=== WHAT NEEDS TO BE DONE ===
After finding the line containing "2. NbPd14Al [P4/mmm]: SOGGA" below, please output that line and each following one through the line containing "4. Sc2ZnAl3 [R-3m]: HSE06", exactly as written.

###

DFT results

r2SCAN with HSE06 band edges predicts that the point defect W_i in c-BP (with the pure elements as reservoirs) (remark: a lower state may be missing; not checked against measurements) has a defect formation energy with E_F halfway between the VBM and CBM of 7.04 eV and a defect charge state q (E_F at midgap) of 0.00 e. HSE06 predicts that the point defect In_Zn in wurtzite ZnO (with the pure elements as reservoirs) (remark: not checked against measurements) has a defect formation energy with E_F halfway between the VBM and CBM of -0.30 eV, a defect charge state q (E_F at midgap) of 1 e and a formation energy E_f of the defect with charge +1 for a Fermi level at the top of the valence band of -1.57 eV.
Simulation summary

1. FeCo4 [P-6m2], Pd incorporated on the Co sublattice (site 1 of 5), 12.5% Pd: HSE06 density of states within about 0.4 eV of the Fermi level 0.296 states/eV per atom, spin polarisation near the Fermi level -24.96 %, net spin moment of the cell 20.4 μB, largest spin moment on one atom 3.295 μB
2. NbPd14Al [P4/mmm]: SOGGA density of states within about 0.4 eV of the Fermi level 1.019 states/eV per atom
3. Y2ZnAl3 [Fmmm]: PBEsol density of states within about 0.4 eV of the Fermi level 0.519 states/eV per atom
4. Sc2ZnAl3 [R-3m]: HSE06 density of states within about 0.4 eV of the Fermi level 0.541 states/eV per atom
5. Sc3Zn2Ga [P-3m1], neutral Zn-on-Ga antisite defect, 36-atom cell: r2SCAN density of states within about 0.4 eV of the Fermi level 0.652 states/eV per atom
6. CaNi4O8 [R-3m]: r2SCAN density of states within about 0.4 eV of the Fermi level 0.373 states/eV per atom, spin polarisation near the Fermi level 19.71 %, largest spin moment on one atom 1.613 μB
7. BaZn2Al [R-3m]: vdW-DF-C09 density of states within about 0.4 eV of the Fermi level 0.629 states/eV per atom
8. PdNiSb [F-43m]: BEEF-vdW density of states within about 0.4 eV of the Fermi level 0.712 states/eV per atom
9. Ta3Ru [Pm-3n], Fe incorporated on the Ru sublattice, 1 in 8: HSE06 density of states within about 0.4 eV of the Fermi level 0.477 states/eV per atom
10. NbNi5 [F-43m], Au incorporated on the Ni sublattice (16-fold site), 20% Au: HSE06 density of states within about 0.4 eV of the Fermi level 0.493 states/eV per atom
11. HfZr3Sb2P2 [P3m1], Br incorporated on the P sublattice (next to 3 Hf and 3 Zr), 1 in 8: HSE06 density of states within about 0.4 eV of the Fermi level 0.238 states/eV per atom
12. Zr2InGa2 [P4/mbm], neutral Zr self-interstitial, 30-atom cell: r2SCAN density of states within about 0.4 eV of the Fermi level 0.491 states/eV per atom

###

=== EXERCISE ANSWER ===
2. NbPd14Al [P4/mmm]: SOGGA density of states within about 0.4 eV of the Fermi level 1.019 states/eV per atom
3. Y2ZnAl3 [Fmmm]: PBEsol density of states within about 0.4 eV of the Fermi level 0.519 states/eV per atom
4. Sc2ZnAl3 [R-3m]: HSE06 density of states within about 0.4 eV of the Fermi level 0.541 states/eV per atom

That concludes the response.